* Task goal
In the records below, find the line containing "interstitial C at" and restate it and all lines after it exactly, through the last line.

━━━━━━━━━━━━━━━━━━━━

N-doped (11-24)[1-100] symmetric tilt grain boundary in hcp Ru, interstitial, 1.55 solute atoms per nm² by LAK + Landauer transport (remark: the same calculation in r2SCAN missed its lab check on pure metals' clean boundaries; may not be converged) -> impurity-induced excess boundary resistance (resistance × area) -0.092 fΩ m², area-normalized resistance 0.657 fΩ m², average reflection probability R 53.7 %, Landauer conductance per unit area 0.8182 ×10¹⁵ S/m²
P at the Σ11 (332)[1-10] symmetric tilt grain boundary in bcc Mo, interstitial, 4.3 solute atoms per nm² by r2SCAN + Landauer transport (remark: this method missed its lab check on pure metals' clean boundaries; the solute changed the boundary's structure; may not be converged) -> impurity-induced excess boundary resistance (resistance × area) 0.335 fΩ m², area-normalized resistance 1.25 fΩ m², average reflection probability R 60.1 %, Landauer conductance per unit area 0.4809 ×10¹⁵ S/m²
S interstitial at the asymmetric Σ75 (3 -4 0)/(2 -11 10) grain boundary in fcc Cu (misorientation 52.2°), site ranked 1 of 62 from the most stable by a learned potential, 1.04 solute atoms per nm² by LAK + Landauer transport (remark: the same calculation in r2SCAN missed its lab check on pure metals' clean boundaries; the solute changed the boundary's structure) -> impurity-induced excess boundary resistance (resistance × area) 0.114 fΩ m², area-normalized resistance 0.316 fΩ m², average reflection probability R 26.9 %, Landauer conductance per unit area 0.8521 ×10¹⁵ S/m²
S at the Σ7 (321)[-111] symmetric tilt grain boundary in fcc Ir, substituting for Ir, 1.21 solute atoms per nm² by LAK + Landauer transport (remark: the same calculation in r2SCAN missed its lab check on pure metals' clean boundaries; may not be converged) -> impurity-induced excess boundary resistance (resistance × area) 0.005 fΩ m², area-normalized resistance 0.822 fΩ m², average reflection probability R 61.8 %, Landauer conductance per unit area 0.7524 ×10¹⁵ S/m²
substitutional Ti on Ru sites at the Σ3 (112)[1-10] STGB in CsCl-structured RuAl, 1.15 solute atoms per nm² by r2SCAN + Landauer transport (remark: this method missed its lab check on pure metals' clean boundaries; may not be converged) -> impurity-induced excess boundary resistance (resistance × area) 0.229 fΩ m², area-normalized resistance 0.884 fΩ m², average reflection probability R 54.6 %, Landauer conductance per unit area 0.6176 ×10¹⁵ S/m²
interstitial C at the Σ7 (321)[-111] symmetric tilt grain boundary in CsCl-type NiAl, 1.09 solute atoms per nm² by LAK + Landauer transport (remark: the same calculation in r2SCAN missed its lab check on pure metals' clean boundaries; may not be converged) -> impurity-induced excess boundary resistance (resistance × area) 0.151 fΩ m², area-normalized resistance 0.942 fΩ m², average reflection probability R 49.5 %, Landauer conductance per unit area 0.5262 ×10¹⁵ S/m²
H-decorated Σ5 (310)[001] symmetric tilt GB in face-centred cubic Rh, interstitial, 4.38 solute atoms per nm² by PBEsol + Landauer transport (remark: the same calculation in r2SCAN missed its lab check on pure metals' clean boundaries; may not be converged) -> impurity-induced excess boundary resistance (resistance × area) 0.009 fΩ m², area-normalized resistance 0.553 fΩ m², average reflection probability R 56.5 %, Landauer conductance per unit area 1.022 ×10¹⁵ S/m²
interstitial B at the (011) twin boundary in C54 TiSi2, 3.53 solute atoms per nm², with a the shortest axis and c the longest by r2SCAN + Landauer transport (remark: this method missed its lab check on pure metals' clean boundaries; may not be converged) -> impurity-induced excess boundary resistance (resistance × area) 1.12 fΩ m², area-normalized resistance 1.94 fΩ m², average reflection probability R 54.3 %, Landauer conductance per unit area 0.2793 ×10¹⁵ S/m²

━━━━━━━━━━━━━━━━━━━━

* Exercise output
interstitial C at the Σ7 (321)[-111] symmetric tilt grain boundary in CsCl-type NiAl, 1.09 solute atoms per nm² by LAK + Landauer transport (remark: the same calculation in r2SCAN missed its lab check on pure metals' clean boundaries; may not be converged) -> impurity-induced excess boundary resistance (resistance × area) 0.151 fΩ m², area-normalized resistance 0.942 fΩ m², average reflection probability R 49.5 %, Landauer conductance per unit area 0.5262 ×10¹⁵ S/m²
H-decorated Σ5 (310)[001] symmetric tilt GB in face-centred cubic Rh, interstitial, 4.38 solute atoms per nm² by PBEsol + Landauer transport (remark: the same calculation in r2SCAN missed its lab check on pure metals' clean boundaries; may not be converged) -> impurity-induced excess boundary resistance (resistance × area) 0.009 fΩ m², area-normalized resistance 0.553 fΩ m², average reflection probability R 56.5 %, Landauer conductance per unit area 1.022 ×10¹⁵ S/m²
interstitial B at the (011) twin boundary in C54 TiSi2, 3.53 solute atoms per nm², with a the shortest axis and c the longest by r2SCAN + Landauer transport (remark: this method missed its lab check on pure metals' clean boundaries; may not be converged) -> impurity-induced excess boundary resistance (resistance × area) 1.12 fΩ m², area-normalized resistance 1.94 fΩ m², average reflection probability R 54.3 %, Landauer conductance per unit area 0.2793 ×10¹⁵ S/m²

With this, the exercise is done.